■ **ASSIGNMENT**
Below are the records; copy exactly the stretch from the line containing "TiIrO3 (R3c) by" through the line containing "RuCo4Si10 (C2/m), Fe_Co", both ends included, and nothing else.

Stored items:
First-principles data

TiIrO3 (R3c) by LDA => electronic DOS in a window of about ±0.4 eV centered on the Fermi energy 0.704 states/eV per atom, largest local magnetic moment (spin contribution) 0.001 μB
Nb4C2PS (P-6m2), V_C× defect, biaxially strained by +2.4% in the (0001) plane, cell of 32 atoms by GGA-PBEsol => electronic DOS in a window of about ±0.4 eV centered on the Fermi energy 0.393 states/eV per atom
Sn5Si7 (Cm), As_Si defect (site 2 of 7), dopant: As, 7.14% by GGA-PBEsol => electronic DOS in a window of about ±0.4 eV centered on the Fermi energy 0.168 states/eV per atom
face-centered cubic thorium by LDA => electronic DOS in a window of about ±0.4 eV centered on the Fermi energy 1.411 states/eV per atom
MoVS4 (P-3m1) by LDA => electronic DOS in a window of about ±0.4 eV centered on the Fermi energy 0.366 states/eV per atom, spin polarisation near the Fermi level -7.31 %, largest local magnetic moment (spin contribution) 0.366 μB
RuCo4Si10 (C2/m), Fe_Co defect (site 1 of 2), 1-in-8 replacement by GGA-PBE => electronic DOS in a window of about ±0.4 eV centered on the Fermi energy 0.426 states/eV per atom
SrAl2Si2 (P-3m1), In_Si defect, 1-in-12 replacement by PBEsol+D3(BJ) => electronic DOS in a window of about ±0.4 eV centered on the Fermi energy 0.218 states/eV per atom
GeSi4C (P3m1), P_Ge defect, 1-in-4 replacement by GGA-PBEsol => electronic DOS in a window of about ±0.4 eV centered on the Fermi energy 0.170 states/eV per atom
WTaS3Se (P3m1), S_W× defect, 24-site supercell by GGA-PBE => electronic DOS in a window of about ±0.4 eV centered on the Fermi energy 0.498 states/eV per atom
Ru9Rh (P-6m2), Pd substituting for Ru (site 4 of 5), 11.1% Pd by LAK => electronic DOS in a window of about ±0.4 eV centered on the Fermi energy 0.913 states/eV per atom
RhPtPb4 (I422) by r²SCAN => electronic DOS in a window of about ±0.4 eV centered on the Fermi energy 0.530 states/eV per atom
NiAs-type CrTe (P63/mmc), (11-20) surface, 8.2 Å film by RPBE => electronic DOS in a window of about ±0.4 eV centered on the Fermi energy 0.474 states/eV per atom, spin polarisation near the Fermi level 75.85 %, largest local magnetic moment (spin contribution) 3.741 μB
W3Ge2Si4 (Fmm2) by vdW-DF => electronic DOS in a window of about ±0.4 eV centered on the Fermi energy 0.181 states/eV per atom
NbReSi (P31m), V_Si× defect (6-fold site), 27-site supercell by rev-vdW-DF2 => electronic DOS in a window of about ±0.4 eV centered on the Fermi energy 0.395 states/eV per atom
MnTiP2 (P-3m1), Se_P defect, dopant: Se, 5.56% by GGA-PBE => electronic DOS in a window of about ±0.4 eV centered on the Fermi energy 0.720 states/eV per atom, spin polarisation near the Fermi level -13.81 %, net spin magnetization integrated over the cell 23.18 μB, largest local magnetic moment (spin contribution) 2.337 μB
Bi4TeSe (P-3m1) by WC => electronic DOS in a window of about ±0.4 eV centered on the Fermi energy 0.464 states/eV per atom
rock-salt TiN (Fm-3m) by GGA-PBE => electronic DOS in a window of about ±0.4 eV centered on the Fermi energy 0.412 states/eV per atom
VSe2 (vanadium(IV) selenide), Br_Se defect in a sheet, dopant: Br, 12.5% by GGA-PBEsol => electronic DOS in a window of about ±0.4 eV centered on the Fermi energy 0.574 states/eV per atom, spin polarisation near the Fermi level -14.13 %, net spin magnetization integrated over the cell 2.974 μB, largest local magnetic moment (spin contribution) 0.979 μB
Ti5C2N3 (I4/mmm), W substituting for Ti (next to 1 C and 5 N), 20% W by LDA => electronic DOS in a window of about ±0.4 eV centered on the Fermi energy 0.413 states/eV per atom
β-disilver telluride by vdW-DF-cx (remark: doubtful) => electronic DOS in a window of about ±0.4 eV centered on the Fermi energy 0.069 states/eV per atom
Nb2AlC MAX phase (P63/mmc), V_Al× defect, 32-site supercell by GGA-PBEsol => electronic DOS in a window of about ±0.4 eV centered on the Fermi energy 0.460 states/eV per atom
Sn2Si2Ge3C (R3m) by GGA-PBE => electronic DOS in a window of about ±0.4 eV centered on the Fermi energy 0.118 states/eV per atom
IrPtSi2 (P21/m), neutral Ir interstitial, 32-atom cell by GGA-PBE => electronic DOS in a window of about ±0.4 eV centered on the Fermi energy 0.236 states/eV per atom
TiNbSi4 (F222) by rVV10 => electronic DOS in a window of about ±0.4 eV centered on the Fermi energy 0.281 states/eV per atom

DFT results

Calculations on HgLi2Cl4 (Imma, no. 74) with G₀W₀@r2SCAN yield a calculated band gap by G0W0 of 4.54 eV.

With DFT-r2SCAN, we obtain for GaCo35Y11CeB24 (Cm, no. 8) (remark: the magnetic order is undecided) a largest atomic moment of 0.72 μB, a magnetisation of 0.05 T and a size of the spin polarisation at Fermi level of 7 %.

Calculations on Cu4Al20TeS31 (R3m) with r2SCAN+rVV10 yield a density of 3.20 g/cm³, an energy above competing phases of 14 meV/atom and a cohesive energy of 4.54 eV/atom.

With DFT-HSE06, we obtain for FeNaS2 (P-4m2, no. 115) a calculated least direct gap of 2.37 eV.

With DFT-r2SCAN, we obtain for MnCoS2 (I-42d, no. 122) a largest atomic moment of 4.06 μB, a magnetisation of 0.30 T and a lead of parallel spins over the best other order of -249 meV per magnetic atom.

Calculations on La4Si2AsO8Cl (P21/m, no. 11) with r2SCAN+rVV10 yield a volume of 16.0 Å³ per atom.

Calculations on NiFeSi2 (P21, no. 4) with DFT-r2SCAN yield a density of 6.59 g/cm³, an energy above competing phases of -4 meV/atom, a cohesive energy of 5.05 eV/atom and a states at Fermi level of 0.10 per eV per atom.

Calculations on NbTiN2 (P63/mmc, no. 194) with DFT-r2SCAN yield a density of 6.94 g/cm³, an energy above competing phases of 42 meV/atom, a cohesive energy of 6.76 eV/atom and a states at Fermi level of 0.54 per eV per atom.

Calculations on Al2Ca3Te2O12 (P1, no. 1) with DFT-r2SCAN yield a volume of 11.2 Å³ per atom.

With DFT-r2SCAN, we obtain for Ba8Nb8C7N8 (P-4m2) a net moment of 0.00 μB per atom.

Calculations on GaNi2Mg3La3 (P-62m, no. 189) with DFT-PBEsol yield a bulk modulus of 58 GPa.

Calculations on VBiSr2O6 (Cmc21, no. 36) with DFT-r2SCAN yield an energy of formation of -2.68 eV per atom.

Calculations on Mg7H12F2 (P21/c) with DFT-r2SCAN yield a bulk modulus of 57 GPa.

With DFT-r2SCAN, we obtain for a (116)-oriented surface of BeSi3As2 (P-4m2, no. 115) a surface energy of 1.23 J/m².

With r2SCAN+rVV10, we obtain for InRa2Sb2F (P42/mcm, no. 132) a density of 6.67 g/cm³ and a cohesive energy of 3.77 eV/atom.

With DFT-r2SCAN, we obtain for BiSn3Sc2 (I41/amd, no. 141) a shear modulus of 33 GPa and a Young's modulus of 84 GPa.

With DFT-r2SCAN, we obtain for a (010)-oriented surface of Hf5Mg3O13 (P1, no. 1) a surface energy of 1.50 J/m².

Calculations on Ga2Hf9C6 (P-31m, no. 162) with DFT-r2SCAN yield a calculated band gap of 0.00 eV.

With r2SCAN+U, we obtain for CrVO3 (R-3) a net moment of 0.00 μB per atom.

With DFT-r2SCAN, we obtain for a (100)-oriented surface of L12 AgCu3 a surface energy of 1.42 J/m².

Calculations on CuMoO4 (C2/c) with r2SCAN+U yield a net moment of 0.00 μB per atom.

With DFT-r2SCAN, we obtain for a H_i center in Re3Mo4W4Si22 (C2/m, no. 12) a binding energy of one added H atom of -1.90 eV, a volume that one added H atom takes up of 3.5 Å³ and a change of the cell's net moment with one H atom added of 0.00 μB.

Calculations on MgBa3O4 (R-3c, no. 167) with DFT-r2SCAN yield a calculated band gap of 2.52 eV.

Calculations on a (110)-oriented surface of CaTe2O5 (P21/c, no. 14) with DFT-r2SCAN yield a surface energy of 0.41 J/m².

Calculations on GaSiTe (R-3m, no. 166) with DD-r2SCANH with spin-orbit coupling yield an excess of the least direct gap over the band gap by DD-r2SCANH of 0.46 eV.

Calculations on SnMgLa (Pnma, no. 62) with DFT-r2SCAN yield a bulk modulus of 54 GPa.

With DFT-HSE06, we obtain for CdSiAs2 (Pna21, no. 33) a calculated least direct gap of 1.56 eV. As measured, CdSiAs2 (chalcopyrite, I-42d) has a band gap of 1.6 eV (298 K).

Calculations on BiErS3 (Pnma, no. 62) with r2SCAN+rVV10 (remark: 4f moments left out) yield a net moment of 0.00 μB per atom.

Calculations on WFe2MgSr6O14 (C2, no. 5) with r2SCAN+U yield a calculated band gap of 0.11 eV.

Calculations on Sc2TeO6 (P42/mnm, no. 136) with DFT-HSE06 yield a calculated band gap of 4.43 eV.

Calculations on Sn2SbTe (R3m, no. 160) with r2SCAN+rVV10 yield a shear modulus of 22.1 GPa and a Young's modulus of 54.6 GPa.

Calculations on Zr5Ge3 (Pnma) with DFT-r2SCAN yield a density of 6.94 g/cm³, an energy above competing phases of 46 meV/atom, a cohesive energy of 5.84 eV/atom and a states at Fermi level of 0.47 per eV per atom. In experiments on Zr5Ge3 (Mn5Si3 type, P63/mcm), the density is 7.29 g/cm³ (x-ray density).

■ **EXERCISE RESULT**
TiIrO3 (R3c) by LDA => electronic DOS in a window of about ±0.4 eV centered on the Fermi energy 0.704 states/eV per atom, largest local magnetic moment (spin contribution) 0.001 μB
Nb4C2PS (P-6m2), V_C× defect, biaxially strained by +2.4% in the (0001) plane, cell of 32 atoms by GGA-PBEsol => electronic DOS in a window of about ±0.4 eV centered on the Fermi energy 0.393 states/eV per atom
Sn5Si7 (Cm), As_Si defect (site 2 of 7), dopant: As, 7.14% by GGA-PBEsol => electronic DOS in a window of about ±0.4 eV centered on the Fermi energy 0.168 states/eV per atom
face-centered cubic thorium by LDA => electronic DOS in a window of about ±0.4 eV centered on the Fermi energy 1.411 states/eV per atom
MoVS4 (P-3m1) by LDA => electronic DOS in a window of about ±0.4 eV centered on the Fermi energy 0.366 states/eV per atom, spin polarisation near the Fermi level -7.31 %, largest local magnetic moment (spin contribution) 0.366 μB
RuCo4Si10 (C2/m), Fe_Co defect (site 1 of 2), 1-in-8 replacement by GGA-PBE => electronic DOS in a window of about ±0.4 eV centered on the Fermi energy 0.426 states/eV per atom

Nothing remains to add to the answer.